**Work instructions:** Identify all lines in the listing that include the word "site", and copy them out.

**Recorded information:**
*** Block opens ***

- barium aluminum oxide Ba3Al4O9 (space group P6322), Be_Al defect: r2SCAN, against HSE06's band edges E_A − E_V of the dopant 1.75 eV, ionisation energy of the defect's deepest level with respect to the closer band edge 1.75 eV
- Sr3TeSe2 (space group P-3m1), Na on Sr's site: r2SCAN+rVV10, against HSE06's band edges E_A − E_V of the dopant 0.47 eV, ionisation energy of the defect's deepest level with respect to the closer band edge 0.47 eV
- KYCdSeS2 (space group R3m), P on S's site: r2SCAN+rVV10, against HSE06's band edges E_A − E_V of the dopant 0.78 eV, ionisation energy of the defect's deepest level with respect to the closer band edge 0.78 eV
- ZnAl8As6Se4 (space group C222), Be_Al defect: r2SCAN+rVV10, against HSE06's band edges E_A − E_V of the dopant 0.40 eV, ionisation energy of the defect's deepest level with respect to the closer band edge 0.40 eV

*** Block closes ***

**Output for this task:**
- Sr3TeSe2 (space group P-3m1), Na on Sr's site: r2SCAN+rVV10, against HSE06's band edges E_A − E_V of the dopant 0.47 eV, ionisation energy of the defect's deepest level with respect to the closer band edge 0.47 eV
- KYCdSeS2 (space group R3m), P on S's site: r2SCAN+rVV10, against HSE06's band edges E_A − E_V of the dopant 0.78 eV, ionisation energy of the defect's deepest level with respect to the closer band edge 0.78 eV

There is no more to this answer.